● **WHAT TO DO**
Within the entries below, the lines from the one with "When the (1 0" through the one with "When CeBr3F in" are to be set down exactly, both ends kept.

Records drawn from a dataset
════
Learned estimates of DFT results for materials that may not exist (not simulated directly)

Crystal  Space group  Functional  Shear modulus of elasticity [GPa]
Ti4Ni2Sb3  Amm2  ML-r2SCAN meta-GGA  56
Pt$_{2}$Si$_{2}$Sm  P4/nmm, tetragonal  ML-r2SCAN meta-GGA  51
S$_{6}$Sr$_{2}$Tl$_{2}$U  C2/m, monoclinic  ML-r2SCAN meta-GGA  14
La2GdHfMg  R-3m  ML-r2SCAN meta-GGA  22
B$_{4}$Ni$_{3}$Si$_{3}$Ti$_{3}$V  P$\bar{3}$m1, trigonal  ML-r2SCAN meta-GGA  132
ordered ZrSi$_{1.5}$Ge$_{0.5}$AsN$_{3}$  Aea2, orthorhombic  ML-r2SCAN meta-GGA  82
MgBe(SeO4)2  P21/m  ML-r2SCAN meta-GGA  35
Bi$_{2}$CaGa$_{2}$O$_{7}$  R32, rhombohedral  ML-r2SCAN meta-GGA  20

ML-DFT-r2SCAN predicts that Gd3Si5 deposited on AlN(0001) has an interfacial energy γ of 1.47 J/m².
| Formula | Functional | Remark | n-SBH [eV] |
|---|---|---|---|
| 4H-SiC(0001̄)–V₃Pd interface | ML-r²SCAN with HSE06 band edges | this method failed a lab check | 1.23 |
| BP(001)–TiCu interface | ML-r²SCAN with HSE06 band edges | this method failed a lab check | 0.85 |
| Ge(100)–MgAu interface | ML-r²SCAN with HSE06 band edges | this method failed a lab check | 0.55 |
| Nb3Os on β-Ga2O3(100) | ML-r²SCAN with HSE06 band edges | this method failed a lab check | 0.25 |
Predictions of a model fitted to DFT for real and hypothetical materials.

compound & symmetry & theory & remark & highest-frequency Γ mode without LO–TO splitting [cm⁻¹] \\
\hline
Ca$_5$Fe$_3$O$_9$ & No. 12 & ML-r2SCAN+U & without LO-TO splitting & 646 \\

# Output of a DFT surrogate (not calculations)

We ran an ML model of a calculation of effective masses (r2SCAN on HSE06's structure, without spin-orbit coupling) on Si3SnO8 in Immm and found that its average hole effective mass is 1.4 m_0.

When TiGa2SnSb2O12 in C2 is calculated with ML-DFT (r2SCAN), the high-frequency dielectric constant ε_∞ (r2SCAN) is 4.5.

When CsSrI3 in P4/mbm is calculated with ML-r2SCAN+rVV10, the electron effective mass m* is 0.5 m_0.

When the (0 0 1) Rb3SbSe4 surface in Pnma (from the bulk band edges) is calculated with ML-r2SCAN+rVV10, the IP is 4.6 eV.

We ran ML-r2SCAN with HSE06 band edges on a Pd3P contact to cadmium selenide (10-10) (remark: this method failed a lab check) and found that its Schottky barrier Φ_n is 0.1 eV.

When the (1 0 1) SnPSe surface in Pnma (from the bulk band edges) is calculated with ML-hybrid DFT (HSE06), the IP is 5.1 eV.

When CeBr3F in C2/m is calculated with ML-r2SCAN+rVV10, the estimated band gap E_g is 0.7 eV.

We ran ML-r2SCAN with HSE06 band edges on the oxygen vacancy in Mn2WO5 in Cc (in the growth environment that most promotes this defect) (remark: further charges may be stable) and found that its defect formation energy with E_F halfway between the VBM and CBM is 1.1 eV.

When the (10-10) ordered K0.25Li1.75SiPd surface in P6_3/mmc is calculated with ML-DFT (r2SCAN), the work function Φ is 2.9 eV.

We ran ML-DFT (r2SCAN) on Na2FeRh3O7 in P6_3/mmc and found that its electron effective mass m* is 9 m_0.

We ran ML-DFT (r2SCAN) on Zn5In2Si3Sn2P12 in I-4 and found that its electronic dielectric constant is 10.

When K2ReCl5F in I4mm is calculated with ML-r2SCAN+rVV10, the electron effective mass m* is 8 m_0.

We ran ML-hybrid DFT (HSE06) on the (021) surface of ThGeSe3 in P21/m (from the bulk band edges) and found that its IP is 5.7 eV.

We ran ML-r2SCAN+rVV10 on melt-quenched amorphous ZrAsSe (atomic ratio Zr:As:Se = 30:21:49) (remark: a learned potential made the glass) and found that its gravimetric density is 5.2 g cm⁻³.

We ran ML-r2SCAN+rVV10 with HSE06 band edges on a magnesium-on-aluminum substitution in SrAl2Se4 in Fddd (remark: further charges may be stable) and found that its (0/-) thermodynamic transition level above the valence band edge is 0.8 eV.

We ran ML-DFT (r2SCAN) on SnZn6Al3 in P-3m1 and found that its estimated band gap E_g is 0.0 eV.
Neural-network predictions for possibly hypothetical materials (not calculations).

[ML-r²SCAN+rVV10 with HSE06 band edges] RuO₂(100) [P4₂/mnm]/AlN(0001)A [P6₃mc] stack, lattice match 2 (remark: this method failed a lab check): n-type barrier height = 3.60 eV
[ML-r²SCAN+rVV10] Ag5 Ca1 Cs12 Cu1 Te24 V5 (P1, no. 1), neutral vacancy on the silver sublattice (v(Ag)), Ag-rich limit: formation enthalpy = 0.93 eV
[ML-r²SCAN with HSE06 band edges] PtSn₄/3C-SiC(100) contact (remark: this method failed a lab check): n-type barrier height = 0.55 eV
[ML-DFT (r2SCAN)] Co1 Sc1 Zn2 (Cmcm, no. 63): predicted VBM–CBM gap = 0.00 eV
[ML-r²SCAN+rVV10] NiGe(210)/Mo(110) interface (remark: this method failed a lab check): interfacial work of separation = 3.52 J/m²
[ML-DFT (r2SCAN)] ordered Cd₀.₂₅Zn₀.₇₅Se (Pmn2₁, no. 31), (010) facet, from the bulk band edges: ionization potential = 5.91 eV
[ML-hybrid DFT (HSE06)] glassy Si₀.₆₈Sc₀.₂₅Y₀.₀₇O₁.₈₄ (remark: a learned potential made the glass): predicted band gap (tail states included) = 5.72 eV
[ML-r²SCAN+rVV10] As1 Sn4 Te3 (P4/mmm, no. 123), (213) facet: surface energy = 0.38 J/m²
[ML-r²SCAN+rVV10] RuAl(110) on C-ended W2C(110) (ζ-Fe2N structure) (remark: this method failed a lab check): interfacial work of separation = 3.69 J/m²
[ML-r²SCAN+rVV10 with HSE06 band edges] TiSi(001) [Pnma]/CaMg₂N₂(0001) [P-3m1] stack (remark: this method failed a lab check): n-type barrier height = 1.70 eV
[ML-DFT (r2SCAN)] CaY2SnO6 (R3): hole mass = 5.5 mₑ
[ML-DFT (r2SCAN)] IrCo2P (Pnma): B_0 = 242 GPa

Estimates, from a fitted model

# ML-estimated C_12 [GPa]; ML-estimated Debye temperature [K]
CrCdIr$_{2}$: 140 289
TiAl$_{12}$ (Fm$\bar{3}$m): 49 457
Ta$_{0.32}$Nb$_{0.68}$: 140 258
Fe0.76Mn0.24: 110 447
H$_{1.85}$Pd$_{0.15}$: 3.2 218
Ba$_{2}$YZn: 12 142
Al0.792Cr0.008Co6.32W0.88: 170 458
Tc$_{0.3}$Re$_{0.7}$: 260 416
HfTl0.5Ni2Sn0.5: 130 267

Estimates from a network trained on simulations

With ML-HSE06, we obtain for orthorhombic BiCrSe<sub>2</sub> [Pmma, No. 51] an estimated band gap of 0.00 eV.

With ML-HSE06, we obtain for rhombohedral Na<sub>2</sub>HgCdF<sub>6</sub> [R3, No. 146] an estimated band gap of 4.12 eV.

With ML-HSE06, we obtain for Cr2TiO8 [Cmm2] an estimated band gap of 2.60 eV.

Calculations on monoclinic Cu<sub>4</sub>Zn<sub>5</sub>Ga [C2/m, No. 12] with ML-HSE06 yield an estimated band gap of 0.00 eV.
Machine-learning estimates for real and hypothetical materials (not calculations)

Formula	Symmetry	Method	Remark	Result
Sc6Be3SnGe2	Fm-3m	ML-r2SCAN+rVV10	-	N(EF) 0.508 per eV per atom
Pm-3m CoAl(110) on an I41/amd Mg2NF(001) substrate	-	ML-r2SCAN+rVV10	-	interface dipole 2.00 eV
MgIn	Pm-3m	ML-DFT (r2SCAN)	-	vibrational free energy at 100 K 14.5 meV per atom
VPd3 on AlGaN2(000-1)	-	ML-r2SCAN with HSE06 band edges	this method failed a lab check	p-type Schottky barrier height 1.99 eV
SrCa2P2	P-3m1	ML-r2SCAN+rVV10	-	cv at 298 K 0.508 kJ/(kg K)
CoRuP2	Pmc21	ML-DFT (r2SCAN)	-	interband contribution to ε2 at 3 eV 14.4
VRu3Ir	P21/m	ML-DFT (r2SCAN)	-	spin polarization P at the Fermi energy 4 %
NiZn2Ga6	R3	ML-DFT (r2SCAN)	-	mass density 6.78 g/cm^3
R-3m Sb(0001) on a Pm-3m BaSnO3(100) substrate	-	ML-r2SCAN+rVV10	-	closest atomic contact across the interface 2.42 Å
La2Zn2FeRuRh5	P4/m	ML-DFT (r2SCAN)	-	net spin moment 0.039 μB per atom
Li2GaAlSe4	I-42m	ML-DFT (r2SCAN)	-	highest polar LO phonon frequency 423 cm⁻¹
Ag2GaBSe4	I-4	ML-HSE06, of the electrons alone, at long wavelengths	-	refr. index 2.68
════
● **REPLY**
When the (1 0 1) SnPSe surface in Pnma (from the bulk band edges) is calculated with ML-hybrid DFT (HSE06), the IP is 5.1 eV.

When CeBr3F in C2/m is calculated with ML-r2SCAN+rVV10, the estimated band gap E_g is 0.7 eV.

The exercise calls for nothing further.